- _What is expected_: Extract every line below that contains the word "this".

- _Stored items_:
------------------------------------------------------------
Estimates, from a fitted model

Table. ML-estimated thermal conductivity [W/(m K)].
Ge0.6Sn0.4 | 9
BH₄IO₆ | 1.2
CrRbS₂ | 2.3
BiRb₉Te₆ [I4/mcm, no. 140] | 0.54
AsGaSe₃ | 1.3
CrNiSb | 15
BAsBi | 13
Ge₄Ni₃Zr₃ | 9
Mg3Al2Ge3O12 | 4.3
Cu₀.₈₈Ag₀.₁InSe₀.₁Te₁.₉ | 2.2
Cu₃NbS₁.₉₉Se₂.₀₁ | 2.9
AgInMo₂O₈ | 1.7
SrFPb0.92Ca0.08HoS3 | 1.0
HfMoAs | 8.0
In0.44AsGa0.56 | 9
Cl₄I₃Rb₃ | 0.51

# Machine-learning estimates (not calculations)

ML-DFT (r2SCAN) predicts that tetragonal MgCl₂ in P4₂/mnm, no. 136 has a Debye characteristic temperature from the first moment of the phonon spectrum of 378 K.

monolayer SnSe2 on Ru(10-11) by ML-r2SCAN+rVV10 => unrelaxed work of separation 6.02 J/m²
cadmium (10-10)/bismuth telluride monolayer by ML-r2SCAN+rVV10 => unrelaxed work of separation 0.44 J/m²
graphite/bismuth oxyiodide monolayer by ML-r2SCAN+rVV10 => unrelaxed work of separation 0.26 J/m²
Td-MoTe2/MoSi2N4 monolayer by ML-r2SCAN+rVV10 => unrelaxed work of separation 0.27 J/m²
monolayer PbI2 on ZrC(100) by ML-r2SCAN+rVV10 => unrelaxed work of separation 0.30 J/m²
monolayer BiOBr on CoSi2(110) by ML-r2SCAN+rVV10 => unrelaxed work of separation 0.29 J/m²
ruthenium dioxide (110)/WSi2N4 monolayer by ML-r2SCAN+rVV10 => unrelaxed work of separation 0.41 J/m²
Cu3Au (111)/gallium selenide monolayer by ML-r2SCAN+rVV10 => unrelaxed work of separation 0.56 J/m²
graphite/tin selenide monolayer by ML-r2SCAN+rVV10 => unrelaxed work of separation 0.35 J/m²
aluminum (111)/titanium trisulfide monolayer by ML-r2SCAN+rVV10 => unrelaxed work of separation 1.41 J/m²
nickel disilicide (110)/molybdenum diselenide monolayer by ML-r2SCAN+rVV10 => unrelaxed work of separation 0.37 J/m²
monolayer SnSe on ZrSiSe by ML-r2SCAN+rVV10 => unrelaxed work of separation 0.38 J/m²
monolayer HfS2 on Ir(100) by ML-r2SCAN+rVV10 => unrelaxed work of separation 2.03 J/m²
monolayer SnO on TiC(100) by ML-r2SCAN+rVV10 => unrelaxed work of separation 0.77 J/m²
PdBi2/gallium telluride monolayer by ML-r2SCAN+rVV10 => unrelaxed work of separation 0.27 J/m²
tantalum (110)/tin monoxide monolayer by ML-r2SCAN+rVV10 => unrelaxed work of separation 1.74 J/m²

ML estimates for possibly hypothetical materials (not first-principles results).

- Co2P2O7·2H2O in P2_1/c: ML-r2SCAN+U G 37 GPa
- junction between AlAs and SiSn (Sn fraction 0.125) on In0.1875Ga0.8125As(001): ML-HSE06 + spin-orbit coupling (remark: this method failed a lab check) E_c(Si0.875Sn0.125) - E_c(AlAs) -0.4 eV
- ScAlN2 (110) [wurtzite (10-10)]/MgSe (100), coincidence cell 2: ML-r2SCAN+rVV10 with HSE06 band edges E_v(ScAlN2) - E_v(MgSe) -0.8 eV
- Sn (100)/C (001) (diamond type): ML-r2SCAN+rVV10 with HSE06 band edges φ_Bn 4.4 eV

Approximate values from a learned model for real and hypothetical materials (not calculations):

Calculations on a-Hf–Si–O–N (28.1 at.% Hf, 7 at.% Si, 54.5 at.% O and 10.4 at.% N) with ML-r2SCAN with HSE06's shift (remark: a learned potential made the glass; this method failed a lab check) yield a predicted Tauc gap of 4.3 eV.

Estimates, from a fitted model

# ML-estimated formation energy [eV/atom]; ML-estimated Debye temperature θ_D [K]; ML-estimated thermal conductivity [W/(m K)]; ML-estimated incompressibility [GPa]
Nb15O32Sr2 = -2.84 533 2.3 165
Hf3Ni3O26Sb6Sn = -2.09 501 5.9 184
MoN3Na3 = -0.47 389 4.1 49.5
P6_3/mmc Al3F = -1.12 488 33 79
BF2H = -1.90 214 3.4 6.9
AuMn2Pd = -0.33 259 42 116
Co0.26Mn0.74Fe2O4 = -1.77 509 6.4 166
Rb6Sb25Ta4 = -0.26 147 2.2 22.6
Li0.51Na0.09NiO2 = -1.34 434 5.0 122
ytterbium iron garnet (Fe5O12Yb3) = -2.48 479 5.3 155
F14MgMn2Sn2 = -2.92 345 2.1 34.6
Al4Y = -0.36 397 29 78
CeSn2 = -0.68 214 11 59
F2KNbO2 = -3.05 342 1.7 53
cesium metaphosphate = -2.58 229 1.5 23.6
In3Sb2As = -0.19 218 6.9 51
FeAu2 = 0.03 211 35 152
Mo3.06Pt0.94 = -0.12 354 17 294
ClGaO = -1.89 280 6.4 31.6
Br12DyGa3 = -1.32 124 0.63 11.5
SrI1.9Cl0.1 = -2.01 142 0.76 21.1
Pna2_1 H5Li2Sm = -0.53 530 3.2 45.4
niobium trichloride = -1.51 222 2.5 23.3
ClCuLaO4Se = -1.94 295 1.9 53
------------------------------------------------------------
- _The answer_:
- junction between AlAs and SiSn (Sn fraction 0.125) on In0.1875Ga0.8125As(001): ML-HSE06 + spin-orbit coupling (remark: this method failed a lab check) E_c(Si0.875Sn0.125) - E_c(AlAs) -0.4 eV
Calculations on a-Hf–Si–O–N (28.1 at.% Hf, 7 at.% Si, 54.5 at.% O and 10.4 at.% N) with ML-r2SCAN with HSE06's shift (remark: a learned potential made the glass; this method failed a lab check) yield a predicted Tauc gap of 4.3 eV.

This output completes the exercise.